* **Goal of the exercise**: In the data below, find the lines containing "disulfide" and say how many there are, nothing more.
==== Study material
Q: What does ML-r2SCAN+rVV10 give for the ML molybdenum diselenide/1T-TaS₂ interface?
A: The work of separation without relaxation is 0.34 J m-2.

Task: estimate the ML-r2SCAN+rVV10 result for monolayer HfS2 on Sn(100).
Answer: work of separation without relaxation 0.40 J m-2

Task: estimate the ML-r2SCAN+rVV10 result for monolayer BiOI on Sb(01-12).
Answer: work of separation without relaxation 0.27 J m-2

Q: What does ML-r2SCAN+rVV10 give for the ML h-BN/vanadium nitride (100) interface?
A: The work of separation without relaxation is 0.41 J m-2.

Q: What does ML-r2SCAN+rVV10 give for the ML bismuth oxybromide/nickel(111) interface?
A: The work of separation without relaxation is 0.53 J m-2.

Task: estimate the ML-r2SCAN+rVV10 result for the ML palladium disulfide/cobalt(101̄0) interface.
Answer: work of separation without relaxation 2.86 J m-2

Task: estimate the ML-r2SCAN+rVV10 result for the ML bismuth selenide/niobium nitride (100) interface.
Answer: work of separation without relaxation 1.55 J m-2

Task: estimate the ML-r2SCAN+rVV10 result for the ML bismuth oxychloride/zirconium silicon sulfide interface.
Answer: work of separation without relaxation 0.23 J m-2

Task: estimate the ML-r2SCAN+rVV10 result for the ML gallium selenide/hafnium(0001) interface.
Answer: work of separation without relaxation 4.26 J m-2

Task: estimate the ML-r2SCAN+rVV10 result for monolayer GaSe on NiSi2(111).
Answer: work of separation without relaxation 0.32 J m-2

Task: estimate the ML-r2SCAN+rVV10 result for the ML zirconium diselenide/osmium(0001) interface.
Answer: work of separation without relaxation 1.47 J m-2

Q: What does ML-r2SCAN+rVV10 give for monolayer ZrNCl on RhTe2?
A: The work of separation without relaxation is 0.22 J m-2.

Task: estimate the ML-r2SCAN+rVV10 result for the ML phosphorene/molybdenum(111) interface.
Answer: work of separation without relaxation 5.60 J m-2

Task: estimate the ML-r2SCAN+rVV10 result for the ML tungsten disulfide/molybdenum(100) interface.
Answer: work of separation without relaxation 1.90 J m-2

Task: estimate the ML-r2SCAN+rVV10 result for monolayer BiOCl on graphite.
Answer: work of separation without relaxation 0.25 J m-2

Task: estimate the ML-r2SCAN+rVV10 result for the ML platinum ditelluride/tungsten(100) interface.
Answer: work of separation without relaxation 3.24 J m-2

# Values estimated by a neural network for materials that may not exist (not calculations)

At the ML-r2SCAN level, a (100)-oriented monoclinic BaNa6Sc2Se2S6 surface [P21/c, #14] shows an energy of filled surface states above the top of the valence band of 0.161 eV. According to ML-r2SCAN, the (010) surface plane of orthorhombic Na2SnO3 (sodium tin oxide) [Imm2, #44] has an energy of filled surface states above the top of the valence band of 0.282 eV. At the ML-r2SCAN level, a (10-2)-oriented monoclinic TeO3 surface [P21/c, #14] shows an energy of filled surface states above the top of the valence band of 1.10 eV. According to ML-r2SCAN, a (102)-oriented triclinic ordered Ti0.25Zr0.75O2 surface [P-1, #2] has an energy of filled surface states above the top of the valence band of 0.231 eV. At the ML-r2SCAN level, the (100) surface plane of orthorhombic CaSr2TiSe5 (calcium strontium titanium selenide) [Immm, #71] shows an energy of filled surface states above the top of the valence band of 0.226 eV. According to ML-r2SCAN+rVV10, the (130) surface plane of tetragonal Ca4SnTe5 (calcium tin telluride) [I4, #79] has an energy of filled surface states above the top of the valence band of 0.129 eV. At the ML-r2SCAN level, the (011) surface of AgLu4(PO4)6 [P-1] shows an energy of filled surface states above the top of the valence band of 0.219 eV. According to ML-r2SCAN+U+rVV10, the (01-15) surface plane of rhombohedral FeCl3 (iron chloride) [R-3, #148] has an energy of filled surface states above the top of the valence band of 0.205 eV. According to ML-r2SCAN+rVV10, the (010) surface plane of orthorhombic BaLaAgSe3 (barium lanthanum silver selenide) [Cmcm, #63] has an energy of filled surface states above the top of the valence band of 0.184 eV. According to ML-r2SCAN, the (10-1) surface plane of monoclinic MoO3 (molybdenum oxide) [Pc, #7] has an energy of filled surface states above the top of the valence band of 0.431 eV. According to ML-r2SCAN+rVV10, the (010) surface of U4H3Se4Br23 [P-1] has an energy of filled surface states above the top of the valence band of 0.237 eV. According to ML-r2SCAN, the (01-11) surface plane of trigonal ScLu2F9 (scandium lutetium fluoride) [P-3m1, #164] has an energy of filled surface states above the top of the valence band of 0.96 eV. At the ML-r2SCAN+U level, the (101) surface of ZnCu4O5 [C2/m] shows an energy of filled surface states above the top of the valence band of 0.172 eV. At the ML-r2SCAN level, the (1-11) surface plane of triclinic Zr2Au2InSb (zirconium gold indium antimonide) [P1, #1] shows an energy of filled surface states above the top of the valence band of 0.216 eV. At the ML-r2SCAN level, the (10-11) surface plane of rhombohedral CoF3 (cobalt fluoride) [R-3c, #167] shows an energy of filled surface states above the top of the valence band of 0.92 eV. At the ML-r2SCAN+U level, a (021)-oriented orthorhombic ZnSi2O5 surface [Cmcm, #63] shows an energy of filled surface states above the top of the valence band of 0.437 eV.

Learned estimates of DFT results for possibly hypothetical materials (not simulated directly):

ML-r2SCAN run on Ba1 Ga1 In1 Sb1 Si1 in P4/nmm, (112) facet finished: E_vac − EF = 3.60 eV
ML-RPBE run on Ba1 Pd1 Pt1 Sn2 in P4/nmm, (100) facet finished: E_vac − EF = 3.53 eV
ML-r2SCAN run on Ca3 In1 Pt4 in I4/mmm, (114) facet finished: E_vac − EF = 3.24 eV
ML-r2SCAN run on Mg1 Ni2 in I4/mmm, (111) facet finished: E_vac − EF = 4.11 eV
ML-r²SCAN+rVV10 run on Mn3 Ta2 Zn1 in Fd-3m, (210) facet finished: E_vac − EF = 4.19 eV
ML-r2SCAN run on Fe14 Ga1 Mn1 in Pm-3m, (210) facet finished: E_vac − EF = 4.13 eV
ML-r2SCAN run on Ni1 Rh5 Zn6 in Immm, (001) facet finished: E_vac − EF = 4.66 eV
ML-r2SCAN run on In1 Ir1 Rh1 Sc1 in F-43m, (110) facet finished: E_vac − EF = 4.33 eV
ML-r²SCAN+rVV10 run on Ir1 Mn2 Te3 in P63/mmc, (10-10) facet finished: E_vac − EF = 4.64 eV
ML-r2SCAN run on post-perovskite NaIrO3, (010) facet finished: E_vac − EF = 2.56 eV
ML-r2SCAN run on Ag1 Au1 Mg1 Pd1 in F-43m, (100) facet finished: E_vac − EF = 4.28 eV
ML-r2SCAN run on Co1 Pd2 Si1 in Pnma, (101) facet finished: E_vac − EF = 4.62 eV
ML-r²SCAN+rVV10 run on Ni1 Pb5 Se4 in Immm, (105) facet finished: E_vac − EF = 3.88 eV
ML-r2SCAN run on Co2 Mn1 Ta1 in Fm-3m, (331) facet finished: E_vac − EF = 4.23 eV
ML-r2SCAN run on In (indium) in P63/mmc, (20-21) facet finished: E_vac − EF = 3.93 eV
ML-r2SCAN run on Mg2Pd3Ag in P-3m1, (01-12) surface finished: E_vac − EF = 4.26 eV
========
* **Task solution**: 2